**YOUR OBJECTIVE:** I'd like every line in the following listing that holds "calculated" copied.

● ● ● ●

r2SCAN+rVV10 gives AlCs₃Sb₂ (#72) an energy above the ground-state hull of 17 meV/atom, an E_coh per atom of 2.54 eV atom⁻¹, a calculated density of 4.23 g cm⁻³ and a formation energy with SOC of -0.593 eV atom⁻¹.
r²SCAN predicts that ZrCuAgZn (F-43m) has a nearest-neighbour bond length d(Cu–Ag) of 2.74 Å, a nearest-neighbour bond length d(Zr–Cu) of 2.74 Å and a nearest-neighbour bond length d(Zr–Zn) of 2.74 Å.
r2SCAN+U predicts that Cl₆InU (#148) has an electron effective mass mn* (density of states) of 18 m_e, a conduction-band effective DOS at 300 K of 2e+21 cm^-3, an E(next same-spin CB) − E(lowest CB) of 0.00 eV, a mh of 5.3 m_e, a hole density-of-states effective mass of 6.0 m_e and a hole effective density of states (Nv) at 300 K of 3.7e+20 cm^-3.
r²SCAN gives SrRh2Zn9 (I41/amd) a bare conduction-electron plasma energy Ep of 3.73 eV, a smallest principal value of unscreened ħω_p of 3.67 eV, a lowest volume plasmon energy Ep of 12.29 eV, a Q_LSP (−ε′/ε″) at 633 nm of 0.48, a percentage of solar radiation absorbed by an opaque slab of 31 % and a daylight transmission at 10 nm thickness of 25 %.
r2SCAN+rVV10 predicts that NiSe₅Ta (#63) has an ε2^inter(0.5 eV) of 26, an ε2^inter(0.75 eV) of 25, an ε2^inter(1 eV) of 23, an ε2^inter(1.25 eV) of 16, an ε2^inter(1.5 eV) of 15 and an ε2^inter(2 eV) of 15.
r²SCAN gives BrH₂LaS₂ (#11) a Pugh ratio (K/G) of 1.94, a longitudinal acoustic velocity of 3.68 km s⁻¹, a vt of 2.04 km s⁻¹, an average sound velocity of 2.27 km s⁻¹, a characteristic Debye temperature Θ of 246 K and a minimum lattice thermal conductivity κ_min of 0.57 W/(m·K).
r²SCAN predicts that Co₂NiPd₆ (#69) has a volume dependence of the magnetic moment, ∂ln m/∂ln V of -0.10 and an inverse volume compressibility of 177 GPa.
r²SCAN gives RuTi₄Zr (#12) an elastic stiffness constant C44 of 60.9 GPa, an elastic stiffness constant C55 of 63.3 GPa, an elastic stiffness constant C66 of 70.0 GPa, an elastic stiffness constant C15 of 0.5 GPa, an elastic stiffness constant C25 of -4.5 GPa and an elastic stiffness constant C35 of -7.6 GPa.
r²SCAN gives Y2Ni4IrGe3 (P-4m2) a germanium 4s occupation number per atom of 1.4, a germanium 4s band centre (filled states only, Fermi level at zero) of -9.46 eV, a germanium 4p occupation number per atom of 3.1 and a germanium 4p band centre (filled states only, Fermi level at zero) of -3.70 eV.
r²SCAN gives InMgY₃ (#63) a magnetic moment of 0.25 μB/atom.
r2SCAN + SOC gives C₁₃H₁₀CdFNO₅ (#2) a hole-band spin splitting of 0.00 meV, a coefficient α of the SOC-induced valence-band spin splitting of 0.00 eV Å, an energy separation of the spin-split conduction bands of 0.00 meV and a conduction-band spin-splitting constant α of 0.00 eV Å.
r²SCAN predicts that Y5NiAu4 (P4/mmm) (remark: metallic, and in good metals electrons carry most of the heat) has a Pugh ratio (K/G) of 2.86, a longitudinal acoustic velocity of 3.78 km s⁻¹, a vt of 1.85 km s⁻¹, an average sound velocity of 2.07 km s⁻¹, a characteristic Debye temperature Θ of 219 K and a minimum lattice thermal conductivity κ_min of 0.52 W/(m·K).
r²SCAN predicts that SrYbF5 (C2/c) has a magnetic polarization J of 0.13 T.
r²SCAN predicts that CaPd₂Sb₂ (#139) has a 450 nm reflectance of 47 %, a 550 nm reflectance of 44 %, a 633 nm reflectance of 47 % and a 650 nm reflectance of 47 %.
r²SCAN predicts that CaY2Pd3 (P4/mmm) has a partial DOS of Ca 3d states at EF per eV and Ca atom of 0.44, a partial DOS of Y 4d states at EF per eV and Y atom of 0.70 and a partial DOS of Pd 4d states at EF per eV and Pd atom of 0.14.
r2SCAN+U predicts that Li4PbCoO6 (C2) has a mean combined spin moment of each Co atom and the polarization it induces of 1 Bohr magnetons.
r2SCAN+rVV10 predicts that In2SnBr2Cl2 (C2/m) has a bromine electric field gradient (Vzz) of 13.9 ×10²¹ V/m², a (Vxx − Vyy)/Vzz at the Br site of 0.03, an absolute value of eQV_zz/h at the bromine nucleus of 103 MHz, a max. NQR freq. (Br) of 51.7 MHz, a chlorine electric field gradient (Vzz) of -4.93 ×10²¹ V/m² and a (Vxx − Vyy)/Vzz at the Cl site of 0.92.
r²SCAN gives La₂OSi₂Y₂ (#139) an abs. cross section per particle volume (small sphere in water, 400–700 nm) of 17 μm²/μm³ and an abs. cross section per particle volume (small sphere in water, 700–1350 nm) of 6.3 μm²/μm³.
r2SCAN+U gives B₂Co₄O₂₅S₆ (#2) an atomic volume of 11.3 Å³/atom.
r2SCAN+U predicts that F₆KPu₂ (#139) has a mean Bader atomic volume of potassium of 18.4 Å^3, a mean Bader atomic volume of plutonium of 20.1 Å^3 and a mean Bader atomic volume of fluorine of 15.1 Å^3.
r2SCAN+rVV10 gives C15H12N4O2 (P-1) a mean Bader charge on carbon atoms of 0.20 e, a mean Bader charge on hydrogen atoms of 0.07 e, a mean Bader charge on oxygen atoms of -0.54 e and a mean Bader charge on nitrogen atoms of -0.70 e.
r²SCAN gives La₃MgZn₄ (#166) an ε2^inter(3 eV) of 8.2 and an ε2^inter(5 eV) of 6.6.
r²SCAN predicts that Mo₂RuS₄ (#2) has a shear modulus μ of 35.9 GPa, an elastic modulus of 88.1 GPa, a Poisson coefficient of 0.23, a calculated density of 5.11 g cm⁻³, an inverse volume compressibility of 52.9 GPa and an A^U of 2.1.
r2SCAN+rVV10 gives caesium hexachlorogermanate (#225) an E(VB) − E(VB−1) of 0.00 eV.
r2SCAN+rVV10 predicts that I₁₀OsTb₆ (#2) has an atomic volume of 36.8 Å³/atom.
r²SCAN gives Ag₅Al₂ (#2) an atomic volume of 16.6 Å³/atom.
r2SCAN shifted to the HSE06 gap gives AlBiGa₂O₆ (#15) a n(589 nm) for E ⊥ bc of 1.94, a nb(589 nm) of 1.96 and a refractive index for 589 nm light polarised parallel to the c-axis of 2.02.
r2SCAN shifted to the HSE06 gap + SOC predicts that O₁₂PbRb₄U₃ (#229) has a direct absorption onset at α = 10 μm⁻¹ of 4.12 eV, a direct optical absorption coefficient α at λ = 589 nm of 0.00 per μm and an ideal solar cell efficiency η (thickness L = 0.5 μm, direct absorption) of 1.4 %.
r²SCAN predicts that Au2AlSn2 (Cmc21) has an electronic DOS at the Fermi energy of 0.27 per eV per atom.
r2SCAN+U gives BiLi₄NiO₆ (#5) a magnetic moment of 0.00 μB/atom.
r²SCAN predicts that Ti3Co2Pd (P4/mmm) has an ε2^inter(0.5 eV) of 81, an ε2^inter(0.75 eV) of 71, an ε2^inter(1 eV) of 32, an ε2^inter(1.25 eV) of 19, an ε2^inter(1.5 eV) of 17 and an ε2^inter(2 eV) of 15.
r²SCAN gives CuScYZn (#216) an atomic volume of 19.8 Å³/atom.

● ● ● ●

**ANSWER TO THIS EXERCISE:**
r2SCAN+rVV10 gives AlCs₃Sb₂ (#72) an energy above the ground-state hull of 17 meV/atom, an E_coh per atom of 2.54 eV atom⁻¹, a calculated density of 4.23 g cm⁻³ and a formation energy with SOC of -0.593 eV atom⁻¹.
r²SCAN predicts that Mo₂RuS₄ (#2) has a shear modulus μ of 35.9 GPa, an elastic modulus of 88.1 GPa, a Poisson coefficient of 0.23, a calculated density of 5.11 g cm⁻³, an inverse volume compressibility of 52.9 GPa and an A^U of 2.1.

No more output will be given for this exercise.